From the first line of the material below to the line containing "Task: estimate the r²SCAN result for Ho1", repeat every line exactly and add nothing.

**RECORDS FOR THE EXERCISE:**
+ + + + + + +
DFT results

Q: What does r²SCAN give for Ba6 Fe8 S15 (101) in I4/m (outermost layer Fe, subsurface 3 S)?
A: The WF is 4.77 eV.

Q: What does r²SCAN give for the (110) surface of Mo2FeB2 in P4/mbm (ending in Mo over 2 Fe)?
A: The WF is 4.52 eV.

Task: estimate the r²SCAN result for Ho1 Li3 Sb2 (01-11) in P-3m1 (outermost layer Li, subsurface Li and Sb).
Answer: WF 2.26 eV

Task: estimate the r²SCAN result for the (101) surface of Sc2Mg2Ag2AuZn in P-4m2 (ending in half a plane of Ag over 2 Mg).
Answer: WF 3.55 eV

Q: What does r²SCAN give for Al2 Ge2 Yb1 (10-10) in P-3m1 (outermost layer Yb, subsurface AlGe)?
A: The WF is 2.93 eV.

Task: estimate the r²SCAN result for Cd2 Cs5 Tl11 (001) in Amm2 (outermost layer Cs (out of CsTl2), subsurface Tl, 2 Tl and 2 Tl).
Answer: WF 1.44 eV

Task: estimate the r²SCAN result for Ca4 Ge4 In1 (001) in C2/c (outermost layer In, subsurface Ca).
Answer: WF 2.94 eV

Q: What does r²SCAN give for the (110) surface of HoCu4Ag in F-43m (ending in half a plane of Cu over HoCu2Ag)?
A: The WF is 4.16 eV.

Q: What does r²SCAN give for Mn1 Pd1 Sb4 (110) in P2/m (outermost layer 2 Sb, subsurface MnPd)?
A: The WF is 4.71 eV.

Q: What does r²SCAN give for Sb1 Sn1 Ta6 (110) in Pm-3 (outermost layer 2 Ta, subsurface 2 Ta and 2 Ta)?
A: The WF is 3.57 eV.

Q: What does r²SCAN give for Ir3 La1 (10-11) in R-3m (outermost layer La, subsurface Ir)?
A: The WF is 2.70 eV.

Q: What does r²SCAN give for Ta1 W7 (211) in Im-3m (outermost layer TaW3, subsurface 4 W)?
A: The WF is 4.20 eV.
+ + + + + + +
**EXERCISE OUTPUT:**
DFT results

Q: What does r²SCAN give for Ba6 Fe8 S15 (101) in I4/m (outermost layer Fe, subsurface 3 S)?
A: The WF is 4.77 eV.

Q: What does r²SCAN give for the (110) surface of Mo2FeB2 in P4/mbm (ending in Mo over 2 Fe)?
A: The WF is 4.52 eV.

Task: estimate the r²SCAN result for Ho1 Li3 Sb2 (01-11) in P-3m1 (outermost layer Li, subsurface Li and Sb).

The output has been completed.